Your objective: Output all entries below exactly as they are given.

Record extracts:
amorphous boron aluminum strontium oxide (Al/(B+Al+Sr) = 0.26, Sr/(B+Al+Sr) = 0.23) / ML-r2SCAN+rVV10 (remark: a learned potential made the glass) / formation energy per atom (E_form) -2.95 eV/atom
amorphous Te-Ge-Si (27 at.% Ge and 27 at.% Si, balance Te) / ML-r2SCAN+rVV10 (remark: a learned potential made the glass) / formation energy per atom (E_form) 0.08 eV/atom
amorphous silicon lanthanum magnesium oxide (La/(Si+La+Mg) = 0.32, Mg/(Si+La+Mg) = 0.25) / ML-r2SCAN+rVV10 (remark: a learned potential made the glass) / formation energy per atom (E_form) -3.29 eV/atom
amorphous Pt55Hf29C16 oxide / ML-r2SCAN+rVV10 (remark: a learned potential made the glass) / formation energy per atom (E_form) -2.12 eV/atom
amorphous In-Ge-Si (32 at.% Ge and 30 at.% Si, balance In) / ML-r2SCAN+rVV10 (remark: a learned potential made the glass) / formation energy per atom (E_form) 0.09 eV/atom
amorphous Si51B42Y7 oxynitride with 18% N / ML-r2SCAN+rVV10 (remark: a learned potential made the glass) / formation energy per atom (E_form) -2.48 eV/atom
amorphous C:H (35 at.% H, 1.595 g/cm3) / ML-r2SCAN+rVV10 (remark: a learned potential made the glass) / formation energy per atom (E_form) 0.19 eV/atom
amorphous Se-Te-In (45 at.% Te and 8 at.% In, balance Se) / ML-r2SCAN+rVV10 (remark: a learned potential made the glass) / formation energy per atom (E_form) -0.02 eV/atom
amorphous bismuth lead oxide (Pb/(Bi+Pb) = 0.46) / ML-r2SCAN+rVV10 (remark: a learned potential made the glass) / formation energy per atom (E_form) -1.22 eV/atom
amorphous S-As-Se-Ge (27 at.% As, 17 at.% Se and 16 at.% Ge, balance S) / ML-r2SCAN+rVV10 (remark: a learned potential made the glass) / formation energy per atom (E_form) -0.14 eV/atom
amorphous IGTO (Sn:In:Ga = 81:13:6) / ML-r2SCAN+rVV10 (remark: a learned potential made the glass) / formation energy per atom (E_form) -1.75 eV/atom
amorphous GeAlBON (27.6 at.% Ge, 8.3 at.% Al, 3.5 at.% B, 35.7 at.% O and 24.8 at.% N) / ML-r2SCAN+rVV10 (remark: a learned potential made the glass) / formation energy per atom (E_form) -1.40 eV/atom
amorphous zinc bismuth titanium zirconium oxide (Bi/(Zn+Bi+Ti+Zr) = 0.35, Ti/(Zn+Bi+Ti+Zr) = 0.2, Zr/(Zn+Bi+Ti+Zr) = 0.09) / ML-r2SCAN+rVV10 (remark: a learned potential made the glass) / formation energy per atom (E_form) -2.11 eV/atom
amorphous S-As-Te (30 at.% As and 13 at.% Te, balance S) / ML-r2SCAN+rVV10 (remark: a learned potential made the glass) / formation energy per atom (E_form) 0.00 eV/atom
amorphous AlHfZrSiON (12.2 at.% Al, 12.2 at.% Hf, 9.6 at.% Zr, 4.2 at.% Si, 44.5 at.% O and 17.3 at.% N) / ML-r2SCAN+rVV10 (remark: a learned potential made the glass) / formation energy per atom (E_form) -2.88 eV/atom
amorphous W-Ni-P (33 at.% Ni and 10 at.% P, balance W) / ML-r²SCAN (remark: a learned potential made the glass) / formation energy per atom (E_form) 0.14 eV/atom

Output of the task:
amorphous boron aluminum strontium oxide (Al/(B+Al+Sr) = 0.26, Sr/(B+Al+Sr) = 0.23) / ML-r2SCAN+rVV10 (remark: a learned potential made the glass) / formation energy per atom (E_form) -2.95 eV/atom
amorphous Te-Ge-Si (27 at.% Ge and 27 at.% Si, balance Te) / ML-r2SCAN+rVV10 (remark: a learned potential made the glass) / formation energy per atom (E_form) 0.08 eV/atom
amorphous silicon lanthanum magnesium oxide (La/(Si+La+Mg) = 0.32, Mg/(Si+La+Mg) = 0.25) / ML-r2SCAN+rVV10 (remark: a learned potential made the glass) / formation energy per atom (E_form) -3.29 eV/atom
amorphous Pt55Hf29C16 oxide / ML-r2SCAN+rVV10 (remark: a learned potential made the glass) / formation energy per atom (E_form) -2.12 eV/atom
amorphous In-Ge-Si (32 at.% Ge and 30 at.% Si, balance In) / ML-r2SCAN+rVV10 (remark: a learned potential made the glass) / formation energy per atom (E_form) 0.09 eV/atom
amorphous Si51B42Y7 oxynitride with 18% N / ML-r2SCAN+rVV10 (remark: a learned potential made the glass) / formation energy per atom (E_form) -2.48 eV/atom
amorphous C:H (35 at.% H, 1.595 g/cm3) / ML-r2SCAN+rVV10 (remark: a learned potential made the glass) / formation energy per atom (E_form) 0.19 eV/atom
amorphous Se-Te-In (45 at.% Te and 8 at.% In, balance Se) / ML-r2SCAN+rVV10 (remark: a learned potential made the glass) / formation energy per atom (E_form) -0.02 eV/atom
amorphous bismuth lead oxide (Pb/(Bi+Pb) = 0.46) / ML-r2SCAN+rVV10 (remark: a learned potential made the glass) / formation energy per atom (E_form) -1.22 eV/atom
amorphous S-As-Se-Ge (27 at.% As, 17 at.% Se and 16 at.% Ge, balance S) / ML-r2SCAN+rVV10 (remark: a learned potential made the glass) / formation energy per atom (E_form) -0.14 eV/atom
amorphous IGTO (Sn:In:Ga = 81:13:6) / ML-r2SCAN+rVV10 (remark: a learned potential made the glass) / formation energy per atom (E_form) -1.75 eV/atom
amorphous GeAlBON (27.6 at.% Ge, 8.3 at.% Al, 3.5 at.% B, 35.7 at.% O and 24.8 at.% N) / ML-r2SCAN+rVV10 (remark: a learned potential made the glass) / formation energy per atom (E_form) -1.40 eV/atom
amorphous zinc bismuth titanium zirconium oxide (Bi/(Zn+Bi+Ti+Zr) = 0.35, Ti/(Zn+Bi+Ti+Zr) = 0.2, Zr/(Zn+Bi+Ti+Zr) = 0.09) / ML-r2SCAN+rVV10 (remark: a learned potential made the glass) / formation energy per atom (E_form) -2.11 eV/atom
amorphous S-As-Te (30 at.% As and 13 at.% Te, balance S) / ML-r2SCAN+rVV10 (remark: a learned potential made the glass) / formation energy per atom (E_form) 0.00 eV/atom
amorphous AlHfZrSiON (12.2 at.% Al, 12.2 at.% Hf, 9.6 at.% Zr, 4.2 at.% Si, 44.5 at.% O and 17.3 at.% N) / ML-r2SCAN+rVV10 (remark: a learned potential made the glass) / formation energy per atom (E_form) -2.88 eV/atom
amorphous W-Ni-P (33 at.% Ni and 10 at.% P, balance W) / ML-r²SCAN (remark: a learned potential made the glass) / formation energy per atom (E_form) 0.14 eV/atom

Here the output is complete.